* _Your task_
Go through the data and report each line that holds the string "rutile".

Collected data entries
Experimentally, CrSi2 (P6222) has a formation enthalpy of -80 kJ/mol (298 K). hexagonal CrSi₂ was studied in PBEsol, where its E_form equals -0.47 eV/atom.

rutile GeO2 (P42/mnm) (at 12 GPa) was studied in PBE+D3, where its directionally averaged hole effective mass (harmonic mean) equals 1.280 m_0.

Experiment gives SnO2 (P42/mnm) a band gap of 3.5 eV (rutile). Within GW (G₀W₀@PBE), rutile SnO₂ (No. 136) is found to have a calculated bandgap of 2.41 eV.

Within PBEsol, rhombohedral ZrTaGe₂ (No. 166) is found to have a directionally averaged resistivity–mean free path product of 14.75 10⁻¹⁶ Ω m², an in-plane ρ0 × λ (⊥ c) of 14.98 10⁻¹⁶ Ω m², a ρ0λ along c of 14.31 10⁻¹⁶ Ω m², a ν (Hill average) of 0.312, a vL (polycrystal) of 4.873 km s⁻¹ and a transverse elastic wave velocity in the polycrystal of 2.545 km s⁻¹.

L12 Pt₃In (-1.5% (001) biaxial strain, out-of-plane dimension fixed) was studied in vdW-DF-C09, where its D(E) averaged from about 0.2 eV below to about 0.2 eV above EF equals 0.722 states/eV per atom, its average Fermi velocity equals 4.068 10⁵ m/s, its E(ε) − E(0) equals 11.62 meV per atom and its avg. in-plane stress (+ = tension) equals -8.160 GPa.

Within PBEsol, MgZnO2 (R3m) (+0.75% biaxial strain in the (0001) plane) is found to have an a-axis lattice constant of 3.255 Å, a c-axis lattice parameter of 15.60 Å, a volumetric mass density of 4.234 g/cm³, an average nearest-neighbour interatomic distance of 1.973 Å, a distance from zinc to the closest atom in its first coordination shell of 1.971 Å and a longest Zn–X distance (X = first-shell neighbor) of 1.990 Å.

tetragonal GaAl₂P₂As (No. 119) was studied in SCAN, where its E_form equals -0.59 eV/atom.

cubic CaLa₃ (No. 221) was studied in PET-OMAD-S (machine-learned potential), where its shear modulus (VRH average) equals 8.18 GPa, its Young's modulus (Voigt–Reuss–Hill average) equals 21.89 GPa, its highest Γ-point phonon frequency of the simulation cell equals 148.3 cm⁻¹, its mixing energy relative to Ca and La in the Fm3̄m structure equals 63.66 meV per atom, its ν (Hill average) equals 0.338 and its vL (polycrystal) equals 2.510 km s⁻¹.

* _Response area_
rutile GeO2 (P42/mnm) (at 12 GPa) was studied in PBE+D3, where its directionally averaged hole effective mass (harmonic mean) equals 1.280 m_0.
Experiment gives SnO2 (P42/mnm) a band gap of 3.5 eV (rutile). Within GW (G₀W₀@PBE), rutile SnO₂ (No. 136) is found to have a calculated bandgap of 2.41 eV.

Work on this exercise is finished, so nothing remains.